Work to be completed | From the data below, copy exactly the lines that lie between the one holding "Within ML-r2SCAN+rVV10, melt-quenched" and the one holding "Nb₂MoSb₃Te₄ (I222) was", including both, and nothing more.

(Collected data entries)
Predictions of a model fitted to DFT for known or invented materials.

Task: estimate the ML-DFT (r2SCAN) result for Mg$_{2}$TeO$_{5}$ (C2/c, no. 15).
Answer: vibrational free energy at 200 K 69.5 meV per atom

Task: estimate the ML-DFT (r2SCAN) result for Tc$_{4}$Fe$_{5}$Al (P4/mmm, no. 123).
Answer: highest spin moment in any atom-centred sphere 2.75 Bohr magnetons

# A fitted model's guesses for real and hypothetical materials (not first-principles results)

Within ML-r2SCAN+U, the (10-14) surface of GaRu(BO3)2 (R-3) (from the bulk band edges) is found to have an E_vac − E_VBM of 6.29 eV.

Within ML-r2SCAN on a learned potential's paths, Mg migration by the vacancy mechanism in Os4Mg13 (C2/m) (path: the easiest) is found to have an E_m of 0.46 eV.

Within ML-r2SCAN+rVV10 with HSE06 band edges, rhombohedral LaAlO₃(011̄2) on cubic GeTe(111) is found to have a valence band offset of LaAlO₃ with respect to GeTe of -3.04 eV.

The (0001) surface of Ba₂Ge (P3̄m1) was studied in ML-RPBE, where its RPBE ΔE_ads(*S) equals -2.28 eV.

melt-quenched amorphous Sn-Al-Zn-Hf-O (cation ratio Sn:Al:Zn:Hf = 76:9:8:7) was studied in ML-r2SCAN+rVV10 (remark: a learned potential made the glass), where its dens. equals 6.53 g/cm^3.

Within ML-r2SCAN with HSE06's shift, amorphous Si33Sr33B27Mg7 oxynitride with 42% N (remark: a learned potential made the glass; this method failed a lab check) is found to have a predicted Tauc bandgap E_g of 4.61 eV.

Within ML-r2SCAN+rVV10, melt-quenched amorphous Te-Ge-As-Sb (25 at.% Ge, 25 at.% As and 20 at.% Sb, balance Te) (remark: a learned potential made the glass) is found to have a dens. of 5.52 g/cm^3.

Nb₂MoSb₃Te₄ (I222) was studied in ML-r2SCAN meta-GGA, where its ε_inf equals 20.5.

# Approximate values from a learned model for real and hypothetical materials

We ran ML-r²SCAN on amorphous HfSiO4 with a crystalline NbN overlayer (remark: a learned potential made the glass) and found that its unrelaxed Wad is 1.34 J m⁻².
When Mn3Al on amorphous SiO2 is calculated with ML-r²SCAN (remark: a learned potential made the glass), the unrelaxed Wad is 0.84 J m⁻².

Response area |
Within ML-r2SCAN+rVV10, melt-quenched amorphous Te-Ge-As-Sb (25 at.% Ge, 25 at.% As and 20 at.% Sb, balance Te) (remark: a learned potential made the glass) is found to have a dens. of 5.52 g/cm^3.

Nb₂MoSb₃Te₄ (I222) was studied in ML-r2SCAN meta-GGA, where its ε_inf equals 20.5.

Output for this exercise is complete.